Going down the listing below, print exactly each line from the one with "r2SCAN+DMFT at 600" up to and including the one with "r²SCAN gives Hf2TiNi9(01-12)", and skip the rest.

---------- Data for the task

When tetragonal Ni₇Ge₂Si (#139) is calculated with r2SCAN, the mean net atomic charge of Ni from Bader analysis is -0.09 e, the mean net atomic charge of Ge from Bader analysis is 0.10 e and the mean net atomic charge of Si from Bader analysis is 0.43 e.
We ran r2SCAN on orthorhombic Ag₃AuZn₃ (#65) and found that its mean net atomic charge of Ag from Bader analysis is -0.09 e, its mean net atomic charge of Au from Bader analysis is -0.77 e and its mean net atomic charge of Zn from Bader analysis is 0.35 e.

r²SCAN predicts that Co2Rh (Pnma, No. 62) has a maximum magnetic moment on an individual atom of 2.16 μB, a magnetisation μ_0M of 1.56 T, an abs((N_↑ − N_↓)/(N_↑ + N_↓)) at E_F of 54 % and an energy change from FM to the most stable non-FM ordering of 159 meV per magnetic atom.

r2SCAN+DMFT at 600 K, paramagnetic predicts that PbNiO3 (R3c) (double counting: following, bands: r2scan, kelvin: 600) has an E_g (DMFT, paramagnetic) of 0.0 eV, a largest long-time local moment (z component, paramagnetic DMFT) of 1.85 μB and a highest DMFT-calculated instantaneous local moment along the quantization axis of 1.89 μB.

r²SCAN gives Hf2TiNi9(01-12) surface (R-3m, No. 166) (NM calculation) a surface energy per unit area of 2.5 J/m².

r2SCAN+U predicts that MnB4O7 (Cmcm) has a ρ of 3.71 g/cm3 and a signed distance to the hull of all other phases (positive above) of 31 meV atom⁻¹.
| Formula | Symmetry | Method | Volume [Å³ per atom] |
|---|---|---|---|
| Rb3TlCe3S8 | R-3m | r2SCAN+rVV10 | 30 |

Calculated properties

[DFT-PBEsol] Al3Ag7Ca2 (P2/m), neutral Ca antisite on the Ag site (CaAg) (site 2 of 5), 24-atom cell: density of states within about 0.4 eV of the Fermi level = 0.401 states/eV per atom
[DFT-r2SCAN] L21 FeCo2Si, Rh at the Co position (RhCo), 1 in 16: substitution energy = -0.01 eV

Compound & Symmetry & Method & Shear modulus G [GPa] & E [GPa] \\
\hline
MnRhGe & Ima2 & r2SCAN & 63 & 167 \\
Rh$_{2}$SnAs & P2$_{1}$ & r2SCAN+rVV10 & 26 & 70 \\
CaSc8SiS10 & P-1 & r2SCAN & 53 & 128 \\
InTaF$_{8}$ & Cmmm & r2SCAN+rVV10 & 31 & 78 \\
Li$_{2}$UMo$_{2}$O$_{10}$ & P-1 & r2SCAN & 16 & 39 \\
TaNbS & P4/nmm & r2SCAN & 49 & 121 \\
Hf$_{2}$Zr$_{3}$Ge$_{5}$ & I4/mmm & r2SCAN & 54 & 140 \\
Co$_{3}$Si$_{7}$ & Im-3m & r2SCAN & 121 & 299 \\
DFT results

tellurium-I, point defect P_i, best-case growth conditions for incorporation, μ_P = 0 eV with the elemental standard state as zero by r2SCAN+rVV10 with HSE06 band edges (remark: an unsure finite-size correction; a lower state may be missing; not checked against measurements) -> E_form at the VBM (q = +3) 1.60 eV, E_form at the VBM (q = +2) 1.75 eV, E_form at the VBM (q = +1) 1.80 eV, E_form at the VBM (q = 0) 2.15 eV, E_form at the VBM (q = -1) 2.56 eV, formation energy for EF in the middle of the band gap 2.10 eV
WO3 (tungstia) (P21/c, no. 14), point defect Mg_i, best-case growth conditions for incorporation, μ_Mg = -4.37 eV with the elemental standard state as zero by r2SCAN with HSE06 band edges + a hydrogenic model with r2SCAN's band mass (remark: a lower state may be missing; not checked against measurements) -> E_form at the VBM (q = +1) -1.56 eV, E_form at the VBM (q = 0) 1.53 eV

--------------------

#### Written response:
r2SCAN+DMFT at 600 K, paramagnetic predicts that PbNiO3 (R3c) (double counting: following, bands: r2scan, kelvin: 600) has an E_g (DMFT, paramagnetic) of 0.0 eV, a largest long-time local moment (z component, paramagnetic DMFT) of 1.85 μB and a highest DMFT-calculated instantaneous local moment along the quantization axis of 1.89 μB.

r²SCAN gives Hf2TiNi9(01-12) surface (R-3m, No. 166) (NM calculation) a surface energy per unit area of 2.5 J/m².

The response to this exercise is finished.